• How to complete this task: Your answer should be the full listing, copied word for word.

[[ Data excerpts, beginning ]]

We ran LDA on orthorhombic nickel monosilicide (#62) and found that its electronic density of states near the Fermi level (within about 0.2 eV) is 0.256 states/eV per atom.
We ran GGA-PBEsol on the (10-10) surface of WMo2 (P-3m1) (7.7 Å film) and found that its electronic density of states near the Fermi level (within about 0.2 eV) is 0.870 states/eV per atom.
We ran LDA (VWN) on ZrSnTe (#129) (remark: doubtful) and found that its electronic density of states near the Fermi level (within about 0.2 eV) is 0.218 states/eV per atom.
When the (10-10) surface of In (indium) (#194) (d<sub>slab</sub> = 11.4 Å) is calculated with PW91, the electronic density of states near the Fermi level (within about 0.2 eV) is 0.503 states/eV per atom.
When a (11-20) film of Li<sub>3</sub>InGa (approx. thickness 9 Å, Al instead of the outermost In) is calculated with GGA-PBE, the electronic density of states near the Fermi level (within about 0.2 eV) is 0.287 states/eV per atom.
When SnCuO<sub>2</sub> (#99) is calculated with r²SCAN (remark: doubtful), the electronic density of states near the Fermi level (within about 0.2 eV) is 0.296 states/eV per atom.
We ran GGA-PBE on HfTiSbP(11-20) (#186) (d<sub>slab</sub> = 9.3 Å) and found that its electronic density of states near the Fermi level (within about 0.2 eV) is 0.542 states/eV per atom.
We ran rev-vdW-DF2 on η-AuSn<sub>4</sub> (#68) and found that its electronic density of states near the Fermi level (within about 0.2 eV) is 0.468 states/eV per atom.
When AuCu<sub>3</sub>Sn<sub>4</sub>(010) (#12) (d<sub>slab</sub> = 10.5 Å) is calculated with WC, the electronic density of states near the Fermi level (within about 0.2 eV) is 0.355 states/eV per atom.
When L11 NiCu is calculated with GGA-PBEsol (remark: doubtful), the electronic density of states near the Fermi level (within about 0.2 eV) is 0.855 states/eV per atom.
When TiRu<sub>2</sub>Al (#123) is calculated with GGA-PBE, the electronic density of states near the Fermi level (within about 0.2 eV) is 0.625 states/eV per atom and the ⟨v<sub>F</sub>⟩ is 3.863 10⁵ m/s.
When Co<sub>2</sub>ZnSn(110) (#123) (d<sub>slab</sub> = 4.3 Å) is calculated with GGA-PBE, the electronic density of states near the Fermi level (within about 0.2 eV) is 1.311 states/eV per atom, the spin polarisation near the Fermi level is -65.86 % and the maximum local spin moment is 1.364 μB.
We ran r²SCAN on a (100) film of CaPd2As2 (about 9 Å thick (on the ordered crystal's own axes), with P for the outermost As) (remark: doubtful) and found that its electronic density of states near the Fermi level (within about 0.2 eV) is 0.449 states/eV per atom.
We ran GGA-PBEsol on Co<sub>2</sub>ZnGe (#225) and found that its electronic density of states near the Fermi level (within about 0.2 eV) is 0.657 states/eV per atom and its ⟨v<sub>F</sub>⟩ is 2.587 10⁵ m/s.
We ran MS2 on a (10-10) film of Al (about 7 Å thick) and found that its electronic density of states near the Fermi level (within about 0.2 eV) is 0.436 states/eV per atom.
When the (11-20) surface of MnHgTe2 (R3m) (9.1 Å film) is calculated with GGA-PBEsol (remark: not the ground state; doubtful), the electronic density of states near the Fermi level (within about 0.2 eV) is 0.088 states/eV per atom and the spin polarisation near the Fermi level is -31.34 %.
We ran GGA-PBE on alpha-scandium(10-10) (d<sub>slab</sub> = 8.6 Å) and found that its electronic density of states near the Fermi level (within about 0.2 eV) is 2.005 states/eV per atom.
We ran GGA-PBEsol on the (001) surface of CdO (Fm-3m) (9.4 Å film) and found that its electronic density of states near the Fermi level (within about 0.2 eV) is 0.064 states/eV per atom.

[[ Data excerpts, end ]]

• Output of the task:
We ran LDA on orthorhombic nickel monosilicide (#62) and found that its electronic density of states near the Fermi level (within about 0.2 eV) is 0.256 states/eV per atom.
We ran GGA-PBEsol on the (10-10) surface of WMo2 (P-3m1) (7.7 Å film) and found that its electronic density of states near the Fermi level (within about 0.2 eV) is 0.870 states/eV per atom.
We ran LDA (VWN) on ZrSnTe (#129) (remark: doubtful) and found that its electronic density of states near the Fermi level (within about 0.2 eV) is 0.218 states/eV per atom.
When the (10-10) surface of In (indium) (#194) (d<sub>slab</sub> = 11.4 Å) is calculated with PW91, the electronic density of states near the Fermi level (within about 0.2 eV) is 0.503 states/eV per atom.
When a (11-20) film of Li<sub>3</sub>InGa (approx. thickness 9 Å, Al instead of the outermost In) is calculated with GGA-PBE, the electronic density of states near the Fermi level (within about 0.2 eV) is 0.287 states/eV per atom.
When SnCuO<sub>2</sub> (#99) is calculated with r²SCAN (remark: doubtful), the electronic density of states near the Fermi level (within about 0.2 eV) is 0.296 states/eV per atom.
We ran GGA-PBE on HfTiSbP(11-20) (#186) (d<sub>slab</sub> = 9.3 Å) and found that its electronic density of states near the Fermi level (within about 0.2 eV) is 0.542 states/eV per atom.
We ran rev-vdW-DF2 on η-AuSn<sub>4</sub> (#68) and found that its electronic density of states near the Fermi level (within about 0.2 eV) is 0.468 states/eV per atom.
When AuCu<sub>3</sub>Sn<sub>4</sub>(010) (#12) (d<sub>slab</sub> = 10.5 Å) is calculated with WC, the electronic density of states near the Fermi level (within about 0.2 eV) is 0.355 states/eV per atom.
When L11 NiCu is calculated with GGA-PBEsol (remark: doubtful), the electronic density of states near the Fermi level (within about 0.2 eV) is 0.855 states/eV per atom.
When TiRu<sub>2</sub>Al (#123) is calculated with GGA-PBE, the electronic density of states near the Fermi level (within about 0.2 eV) is 0.625 states/eV per atom and the ⟨v<sub>F</sub>⟩ is 3.863 10⁵ m/s.
When Co<sub>2</sub>ZnSn(110) (#123) (d<sub>slab</sub> = 4.3 Å) is calculated with GGA-PBE, the electronic density of states near the Fermi level (within about 0.2 eV) is 1.311 states/eV per atom, the spin polarisation near the Fermi level is -65.86 % and the maximum local spin moment is 1.364 μB.
We ran r²SCAN on a (100) film of CaPd2As2 (about 9 Å thick (on the ordered crystal's own axes), with P for the outermost As) (remark: doubtful) and found that its electronic density of states near the Fermi level (within about 0.2 eV) is 0.449 states/eV per atom.
We ran GGA-PBEsol on Co<sub>2</sub>ZnGe (#225) and found that its electronic density of states near the Fermi level (within about 0.2 eV) is 0.657 states/eV per atom and its ⟨v<sub>F</sub>⟩ is 2.587 10⁵ m/s.
We ran MS2 on a (10-10) film of Al (about 7 Å thick) and found that its electronic density of states near the Fermi level (within about 0.2 eV) is 0.436 states/eV per atom.
When the (11-20) surface of MnHgTe2 (R3m) (9.1 Å film) is calculated with GGA-PBEsol (remark: not the ground state; doubtful), the electronic density of states near the Fermi level (within about 0.2 eV) is 0.088 states/eV per atom and the spin polarisation near the Fermi level is -31.34 %.
We ran GGA-PBE on alpha-scandium(10-10) (d<sub>slab</sub> = 8.6 Å) and found that its electronic density of states near the Fermi level (within about 0.2 eV) is 2.005 states/eV per atom.
We ran GGA-PBEsol on the (001) surface of CdO (Fm-3m) (9.4 Å film) and found that its electronic density of states near the Fermi level (within about 0.2 eV) is 0.064 states/eV per atom.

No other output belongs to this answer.